▸ **What is being asked**: Exactly retype the lines of the material from its first line to the line with "They can include", including both.

▸ **Material supplied**:
Relaxed structures from a DFT study of the reaction O-H* + (O)2Hf(NEtMe)2* → (O)3Hf(NEtMe)* + HNEtMe (later ligand exchange; following O-H* + Hf(NEtMe)4 → O-Hf(NEtMe)3* + HNEtMe and then O-H* + O-Hf(NEtMe)3* → (O)2Hf(NEtMe)2* + HNEtMe; the grafted Hf is bonded to two O of the surface) on amorphous SiO2 with 4.1 OH per nm²

They can include metastable forms and reference structures, such as a clean host or a free molecule. Learned potentials proposed many of the starting structures, and made any amorphous part.

A slab (C9H35HfN3O60Si29), relaxed in r2SCAN+rVV10 with the first 34 atoms held:
137
Lattice="12.0481 0 0 -0.1842 12.0409 0 0 0 27.5" pbc="T T F"
H 6.495 8.504 6
H 1.397 2.37 6.221
H 5.891 4.253 6.189
H 11.44 11.547 6.236
O 0.269 11.59 6.618
O 0.771 2.226 6.933
O 8.161 3.645 7.092
H 10.634 4.226 7.212
Si 6.606 3.958 7.436
Si 6.571 8.685 7.449
Si 0.771 0.764 7.654
O 7.192 10.182 7.744
H 2.94 4.14 7.884
Si 9.444 3.98 8.027
O 5.941 2.668 8.148
O 7.549 7.546 8.092
O 5.076 8.57 8.086
O 2.237 0.405 8.21
O 6.488 5.182 8.481
O 9.145 0.083 8.704
O 11.695 0.874 8.784
O 9.067 5.368 8.81
O 3.884 10.753 8.875
O 9.703 2.679 8.951
Si 7.654 6.183 8.968
Si 7.948 10.878 9
Si 3.326 0.06 9.346
Si 10.2 1.178 9.301
Si 4.285 9.267 9.312
O 8.806 9.659 9.647
O 2.968 8.441 9.835
O 6.863 11.426 10.101
O 5.329 9.28 10.562
O 2.308 11.819 10.685
Si 3.018 4.293 9.327
O 3.015 5.888 9.461
O 4.471 1.163 9.66
Si 5.366 2.512 9.669
O 4.384 3.744 9.991
O 1.804 3.581 10.133
O 7.32 6.418 10.536
Si 2.848 7.02 10.568
O 6.529 2.611 10.808
O 10.346 1.095 10.903
Si 9.196 9.471 11.215
O 1.396 6.793 11.259
O 11.721 3.282 11.529
O 10.678 9.998 11.502
Si 1.287 3.311 11.646
O 4.128 7.028 11.578
O 8.999 7.957 11.715
Si 7.106 11.487 11.705
O 9.036 3.18 11.771
Si 10.448 2.367 11.913
Si 4.959 8.399 11.91
Si 7.607 2.431 12.011
Si 7.656 7.078 11.966
Si 2.003 0.282 12.139
O 7.961 0.856 12.058
O 8.17 10.352 12.101
O 1.939 1.918 12.207
O 0.328 11.787 12.377
O 6.402 7.985 12.496
O 1.69 4.58 12.608
Si 1.168 6.127 12.726
O 5.859 11.314 12.722
O 3.968 9.26 12.847
Si 11.402 10.591 12.821
O 7.949 6.042 13.167
O 11.71 6.138 13.331
O 2.762 11.629 13.269
O 10.73 1.854 13.408
O 0.201 9.334 13.388
O 7.12 2.768 13.516
O 1.957 7.187 13.689
O 10.319 11.253 13.852
Si 3.369 10.28 13.953
H 2.842 3.364 14.323
Si 1.162 8.459 14.358
Si 5.961 11.265 14.372
Si 10.331 0.721 14.498
H 8.021 10.385 14.485
Si 8.278 6.425 14.724
O 9.737 7.149 14.761
O 6.257 0.714 14.942
O 8.791 1.052 14.882
Si 7.376 1.876 14.878
Si 11.23 6.549 14.852
O 2.281 9.497 14.877
O 7.138 10.246 14.852
O 4.574 10.68 14.936
H 3.868 5.333 15.107
H 7.034 8.268 15.149
H 1.563 2.571 15.241
C 2.52 3.106 15.334
O 7.142 7.337 15.398
O 0.167 7.739 15.423
O 8.419 5.057 15.604
O 11.326 0.741 15.749
H 3.251 2.397 15.75
O 11.28 5.273 15.834
H 9.336 4.899 15.887
H 7.496 3.716 16.068
C 3.632 5.069 16.149
O 7.176 2.798 16.17
N 2.395 4.301 16.167
H 11.557 1.523 16.313
H 4.461 4.433 16.495
H 2.753 6.981 16.65
H 4.5 6.887 16.89
C 3.567 6.331 16.984
H 9.573 3.044 17.09
Hf 0.59 4.395 17.051
H 2.094 1.722 17.54
N 0.125 2.481 17.712
H 0.435 7.388 17.753
H 0.86 0.497 17.859
H 3.402 6.1 18.038
C 1.169 1.526 18.082
C 9.856 3.207 18.132
H 10.137 4.258 18.274
H 10.635 1.225 18.404
C 10.975 2.263 18.526
H 8.961 3.034 18.729
N 0.723 5.532 18.697
C 0.578 6.976 18.752
H 1.39 1.581 19.157
H 1.477 7.443 19.178
H 11.767 7.283 19.361
H 11.222 2.385 19.593
H 1.302 3.874 19.823
C 1.066 4.933 19.981
H 1.988 5.398 20.364
H 11.086 4.606 20.671
C -0.031 5.043 21.036
H 11.82 6.082 21.304
H 0.263 4.516 21.947

A slab (C6H26HfN2O60Si29), relaxed in r2SCAN+rVV10 with the first 34 atoms held:
124
Lattice="12.0481 0 0 -0.1842 12.0409 0 0 0 27.5" pbc="T T F"
H 6.495 8.504 6
H 1.397 2.37 6.221
H 5.891 4.253 6.189
H 11.44 11.547 6.236
O 0.269 11.59 6.618
O 0.771 2.226 6.933
O 8.161 3.645 7.092
H 10.634 4.226 7.212
Si 6.606 3.958 7.436
Si 6.571 8.685 7.449
Si 0.771 0.764 7.654
O 7.192 10.182 7.744
H 2.94 4.14 7.884
Si 9.444 3.98 8.027
O 5.941 2.668 8.148
O 7.549 7.546 8.092
O 5.076 8.57 8.086
O 2.237 0.405 8.21
O 6.488 5.182 8.481
O 9.145 0.083 8.704
O 11.695 0.874 8.784
O 9.067 5.368 8.81
O 3.884 10.753 8.875
O 9.703 2.679 8.951
Si 7.654 6.183 8.968
Si 7.948 10.878 9
Si 3.326 0.06 9.346
Si 10.2 1.178 9.301
Si 4.285 9.267 9.312
O 8.806 9.659 9.647
O 2.968 8.441 9.835
O 6.863 11.426 10.101
O 5.329 9.28 10.562
O 2.308 11.819 10.685
Si 3.02 4.29 9.319
O 3.022 5.886 9.433
O 4.466 1.165 9.656
Si 5.358 2.514 9.664
O 4.387 3.752 9.987
O 1.814 3.557 10.115
O 7.326 6.416 10.536
Si 2.846 7.01 10.546
O 6.507 2.607 10.811
O 10.329 1.101 10.901
O 1.379 6.77 11.199
Si 9.174 9.494 11.238
O 11.713 3.294 11.464
Si 1.28 3.295 11.623
O 4.123 7.013 11.56
O 10.62 10.056 11.636
O 8.998 3.208 11.71
O 8.994 7.972 11.716
Si 7.077 11.5 11.708
Si 10.418 2.414 11.853
Si 4.955 8.383 11.903
Si 7.588 2.443 12.006
Si 7.661 7.078 11.966
Si 1.994 0.262 12.143
O 7.938 0.867 12.069
O 8.127 10.356 12.114
O 1.911 1.901 12.207
O 0.327 11.762 12.405
O 6.395 7.968 12.493
O 1.683 4.568 12.575
Si 1.145 6.114 12.666
O 5.819 11.325 12.71
O 3.967 9.229 12.852
Si 11.375 10.632 12.95
O 7.971 6.045 13.163
O 11.691 6.097 13.27
O 2.744 11.582 13.264
O 10.669 1.953 13.361
O 7.115 2.799 13.514
O 1.922 7.194 13.613
O 0.088 9.336 13.558
Si 3.343 10.232 13.957
O 10.421 11.404 14.046
H 3.514 4.588 14.101
Si 1.117 8.393 14.398
Si 5.918 11.278 14.361
Si 10.33 0.914 14.554
H 8.01 10.509 14.599
H 3.308 1.927 14.736
Si 8.282 6.406 14.728
Si 11.264 6.364 14.843
O 9.786 7.01 14.831
O 6.213 0.734 14.91
O 8.755 1.094 14.896
Si 7.329 1.899 14.878
O 2.263 9.433 14.877
O 7.108 10.282 14.856
O 4.544 10.669 14.933
C 3.895 4.564 15.121
H 7.084 8.304 15.114
H 4.667 3.796 15.185
H 4.368 5.524 15.338
O 7.189 7.378 15.38
O 0.214 7.533 15.447
H 2.079 1.031 15.636
O 8.307 5.026 15.603
O 11.304 4.966 15.647
C 2.741 1.9 15.672
O 11.249 1.428 15.766
N 1.965 3.113 15.871
H 9.21 4.798 15.868
H 7.377 3.722 16.095
C 2.783 4.305 16.133
O 7.087 2.792 16.182
H 2.116 5.177 16.177
Hf 0.019 3.184 16.283
H 3.46 1.747 16.488
H 3.24 4.217 17.13
H 9.574 2.807 17.408
H 9.774 4.534 17.862
C 9.704 3.512 18.241
N 0.096 3.156 18.297
H 2.163 2.863 18.539
H 8.784 3.442 18.82
C 1.257 2.94 19.139
C 10.921 3.175 19.085
H 10.777 2.198 19.572
H 1.157 2.011 19.717
H 1.389 3.76 19.857
H 11.014 3.915 19.894

A slab (C6H26HfN2O60Si29), relaxed in r2SCAN+rVV10 with the first 34 atoms held:
124
Lattice="12.0481 0 0 -0.1842 12.0409 0 0 0 27.5" pbc="T T F"
H 6.495 8.504 6
H 1.397 2.37 6.221
H 5.891 4.253 6.189
H 11.44 11.547 6.236
O 0.269 11.59 6.618
O 0.771 2.226 6.933
O 8.161 3.645 7.092
H 10.634 4.226 7.212
Si 6.606 3.958 7.436
Si 6.571 8.685 7.449
Si 0.771 0.764 7.654
O 7.192 10.182 7.744
H 2.94 4.14 7.884
Si 9.444 3.98 8.027
O 5.941 2.668 8.148
O 7.549 7.546 8.092
O 5.076 8.57 8.086
O 2.237 0.405 8.21
O 6.488 5.182 8.481
O 9.145 0.083 8.704
O 11.695 0.874 8.784
O 9.067 5.368 8.81
O 3.884 10.753 8.875
O 9.703 2.679 8.951
Si 7.654 6.183 8.968
Si 7.948 10.878 9
Si 3.326 0.06 9.346
Si 10.2 1.178 9.301
Si 4.285 9.267 9.312
O 8.806 9.659 9.647
O 2.968 8.441 9.835
O 6.863 11.426 10.101
O 5.329 9.28 10.562
O 2.308 11.819 10.685
Si 3.025 4.295 9.318
O 3.04 5.892 9.42
O 4.466 1.165 9.657
Si 5.359 2.514 9.664
O 4.389 3.751 9.988
O 1.818 3.582 10.131
O 7.329 6.418 10.536
Si 2.855 7.007 10.541
O 6.512 2.607 10.805
O 10.336 1.109 10.902
O 1.393 6.744 11.198
Si 9.171 9.498 11.24
O 11.724 3.301 11.482
Si 1.293 3.303 11.639
O 4.131 7.011 11.557
O 10.61 10.075 11.644
O 9.001 3.212 11.712
O 8.998 7.975 11.718
Si 7.074 11.503 11.708
Si 10.424 2.421 11.857
Si 4.96 8.381 11.902
Si 7.59 2.445 12.003
Si 7.665 7.08 11.964
Si 1.993 0.262 12.14
O 7.941 0.868 12.066
O 8.118 10.355 12.116
O 1.924 1.901 12.204
O 0.322 11.779 12.409
O 6.401 7.97 12.492
O 1.707 4.561 12.611
Si 1.159 6.106 12.675
O 5.814 11.332 12.708
O 3.973 9.22 12.859
Si 11.367 10.652 12.956
O 7.971 6.043 13.159
O 2.742 11.566 13.249
O 11.701 6.085 13.271
O 10.667 1.961 13.366
O 7.104 2.804 13.505
O 1.917 7.209 13.609
O 0.083 9.354 13.557
Si 3.342 10.225 13.956
O 10.422 11.424 14.061
Si 1.108 8.404 14.393
Si 5.91 11.285 14.359
Si 10.312 0.933 14.563
H 3.091 1.722 14.608
H 8.001 10.515 14.589
Si 8.281 6.401 14.724
Si 11.263 6.362 14.839
O 9.784 7.003 14.823
O 6.194 0.743 14.907
O 8.734 1.103 14.89
Si 7.309 1.909 14.874
H 3.447 4.127 14.925
O 2.258 9.436 14.879
O 7.102 10.293 14.857
O 4.538 10.672 14.933
H 7.078 8.298 15.106
H 1.71 0.936 15.396
O 7.19 7.375 15.379
O 0.197 7.546 15.438
C 2.507 1.67 15.532
O 8.307 5.023 15.601
O 11.309 4.968 15.655
O 11.205 1.463 15.788
N 1.966 2.982 15.868
C 3.043 3.965 15.935
H 9.209 4.792 15.865
H 1.809 5.749 15.972
H 7.367 3.728 16.093
O 7.064 2.803 16.177
H 3.178 1.305 16.321
Hf 0.029 3.191 16.308
H 3.866 3.538 16.526
C 2.612 5.284 16.543
H 3.446 5.988 16.551
H 9.577 2.824 17.441
H 2.267 5.157 17.572
H 9.791 4.554 17.871
N 0.104 3.166 18.322
C 9.714 3.538 18.264
H 2.17 2.879 18.566
H 8.795 3.484 18.848
C 10.929 3.202 19.11
C 1.264 2.951 19.167
H 10.779 2.232 19.608
H 1.166 2.021 19.745
H 1.39 3.771 19.887
H 11.027 3.95 19.911

A slab (C6H26HfN2O60Si29), relaxed in r2SCAN+rVV10 with the first 34 atoms held:
124
Lattice="12.0481 0 0 -0.1842 12.0409 0 0 0 27.5" pbc="T T F"
H 6.495 8.504 6
H 1.397 2.37 6.221
H 5.891 4.253 6.189
H 11.44 11.547 6.236
O 0.269 11.59 6.618
O 0.771 2.226 6.933
O 8.161 3.645 7.092
H 10.634 4.226 7.212
Si 6.606 3.958 7.436
Si 6.571 8.685 7.449
Si 0.771 0.764 7.654
O 7.192 10.182 7.744
H 2.94 4.14 7.884
Si 9.444 3.98 8.027
O 5.941 2.668 8.148
O 7.549 7.546 8.092
O 5.076 8.57 8.086
O 2.237 0.405 8.21
O 6.488 5.182 8.481
O 9.145 0.083 8.704
O 11.695 0.874 8.784
O 9.067 5.368 8.81
O 3.884 10.753 8.875
O 9.703 2.679 8.951
Si 7.654 6.183 8.968
Si 7.948 10.878 9
Si 3.326 0.06 9.346
Si 10.2 1.178 9.301
Si 4.285 9.267 9.312
O 8.806 9.659 9.647
O 2.968 8.441 9.835
O 6.863 11.426 10.101
O 5.329 9.28 10.562
O 2.308 11.819 10.685
Si 3.021 4.29 9.319
O 3.025 5.887 9.43
O 4.466 1.165 9.656
Si 5.358 2.514 9.664
O 4.386 3.751 9.988
O 1.815 3.559 10.117
O 7.328 6.415 10.537
Si 2.847 7.009 10.544
O 6.509 2.609 10.808
O 10.334 1.104 10.901
O 1.382 6.762 11.199
Si 9.174 9.495 11.238
O 11.719 3.296 11.478
Si 1.288 3.296 11.627
O 4.124 7.013 11.559
O 10.619 10.058 11.637
O 9.001 3.21 11.707
O 8.995 7.972 11.716
Si 7.078 11.501 11.708
Si 10.421 2.416 11.856
Si 4.956 8.383 11.902
Si 7.591 2.445 12.002
Si 7.662 7.079 11.966
Si 1.994 0.26 12.143
O 7.94 0.869 12.065
O 8.126 10.357 12.113
O 1.917 1.9 12.208
O 0.328 11.762 12.41
O 6.396 7.969 12.491
O 1.703 4.565 12.58
Si 1.157 6.108 12.67
O 5.82 11.33 12.712
O 3.969 9.229 12.852
Si 11.373 10.633 12.952
O 7.971 6.05 13.168
O 11.705 6.079 13.281
O 2.746 11.581 13.262
O 10.661 1.952 13.365
O 7.117 2.804 13.508
O 1.926 7.201 13.608
O 0.084 9.336 13.561
Si 3.345 10.232 13.957
O 10.42 11.403 14.049
Si 1.119 8.394 14.397
Si 5.914 11.288 14.362
Si 10.319 0.912 14.556
H 3.216 4.26 14.624
H 3.209 1.857 14.709
Si 8.284 6.424 14.73
H 8.015 10.562 14.651
Si 11.268 6.362 14.848
O 9.793 7.015 14.825
O 6.197 0.748 14.908
O 8.74 1.08 14.887
Si 7.323 1.903 14.872
O 2.263 9.436 14.877
O 7.111 10.304 14.865
O 4.544 10.67 14.933
H 7.103 8.339 15.105
O 7.2 7.413 15.373
O 0.221 7.53 15.448
C 2.743 4.314 15.613
O 8.294 5.054 15.621
H 2.083 5.19 15.595
H 1.987 1.019 15.681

▸ **Result of the exercise**:
Relaxed structures from a DFT study of the reaction O-H* + (O)2Hf(NEtMe)2* → (O)3Hf(NEtMe)* + HNEtMe (later ligand exchange; following O-H* + Hf(NEtMe)4 → O-Hf(NEtMe)3* + HNEtMe and then O-H* + O-Hf(NEtMe)3* → (O)2Hf(NEtMe)2* + HNEtMe; the grafted Hf is bonded to two O of the surface) on amorphous SiO2 with 4.1 OH per nm²

They can include metastable forms and reference structures, such as a clean host or a free molecule. Learned potentials proposed many of the starting structures, and made any amorphous part.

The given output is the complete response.